Exercise instructions
One range is to be output from the listing below, exactly as written: the line with "Surrogate-model predictions for" to the line with "Sr2HfTiN4 (P4mm, tetragonal)", both kept.
-- Given data follows --
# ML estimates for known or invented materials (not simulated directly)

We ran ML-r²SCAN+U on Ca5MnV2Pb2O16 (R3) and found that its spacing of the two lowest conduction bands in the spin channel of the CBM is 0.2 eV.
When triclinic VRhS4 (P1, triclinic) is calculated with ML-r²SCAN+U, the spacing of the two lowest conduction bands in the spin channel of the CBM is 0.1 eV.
-- Given data concluded --
-- Given data follows --
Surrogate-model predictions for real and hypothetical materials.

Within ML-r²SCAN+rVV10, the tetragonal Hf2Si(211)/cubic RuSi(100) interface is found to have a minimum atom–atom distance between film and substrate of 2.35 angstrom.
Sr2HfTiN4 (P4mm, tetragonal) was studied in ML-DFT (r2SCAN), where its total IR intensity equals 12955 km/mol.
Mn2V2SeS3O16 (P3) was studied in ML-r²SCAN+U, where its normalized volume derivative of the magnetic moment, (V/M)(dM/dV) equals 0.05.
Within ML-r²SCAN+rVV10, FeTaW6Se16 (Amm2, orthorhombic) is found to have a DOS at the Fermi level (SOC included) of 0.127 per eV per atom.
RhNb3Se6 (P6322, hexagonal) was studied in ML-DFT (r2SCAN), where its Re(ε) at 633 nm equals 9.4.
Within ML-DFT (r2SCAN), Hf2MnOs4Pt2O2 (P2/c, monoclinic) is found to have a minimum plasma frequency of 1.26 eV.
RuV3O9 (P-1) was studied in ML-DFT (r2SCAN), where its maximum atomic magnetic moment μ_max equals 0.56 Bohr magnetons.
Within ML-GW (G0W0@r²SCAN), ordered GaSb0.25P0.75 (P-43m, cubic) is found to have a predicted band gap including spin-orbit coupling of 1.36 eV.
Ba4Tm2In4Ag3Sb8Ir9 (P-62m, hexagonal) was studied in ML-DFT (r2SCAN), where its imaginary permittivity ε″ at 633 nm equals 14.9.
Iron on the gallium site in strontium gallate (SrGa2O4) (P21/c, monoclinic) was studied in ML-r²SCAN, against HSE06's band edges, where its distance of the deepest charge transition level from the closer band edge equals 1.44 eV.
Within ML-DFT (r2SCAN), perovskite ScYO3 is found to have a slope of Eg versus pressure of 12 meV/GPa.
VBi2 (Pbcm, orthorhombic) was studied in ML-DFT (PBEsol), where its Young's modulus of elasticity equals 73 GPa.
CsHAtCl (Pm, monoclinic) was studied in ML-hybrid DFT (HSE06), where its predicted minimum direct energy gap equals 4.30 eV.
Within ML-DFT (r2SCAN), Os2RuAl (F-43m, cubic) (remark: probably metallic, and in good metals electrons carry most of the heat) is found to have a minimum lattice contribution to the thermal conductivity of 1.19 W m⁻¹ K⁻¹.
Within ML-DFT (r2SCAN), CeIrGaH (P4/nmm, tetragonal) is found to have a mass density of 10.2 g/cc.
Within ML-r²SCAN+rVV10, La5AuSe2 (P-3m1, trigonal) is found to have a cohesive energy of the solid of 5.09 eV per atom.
-- Given data concluded --
-- Given data follows --
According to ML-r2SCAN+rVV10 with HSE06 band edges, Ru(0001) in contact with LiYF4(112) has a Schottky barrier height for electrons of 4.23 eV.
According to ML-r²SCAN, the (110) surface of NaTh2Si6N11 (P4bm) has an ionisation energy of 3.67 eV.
-- Given data concluded --
The completed task
Surrogate-model predictions for real and hypothetical materials.

Within ML-r²SCAN+rVV10, the tetragonal Hf2Si(211)/cubic RuSi(100) interface is found to have a minimum atom–atom distance between film and substrate of 2.35 angstrom.
Sr2HfTiN4 (P4mm, tetragonal) was studied in ML-DFT (r2SCAN), where its total IR intensity equals 12955 km/mol.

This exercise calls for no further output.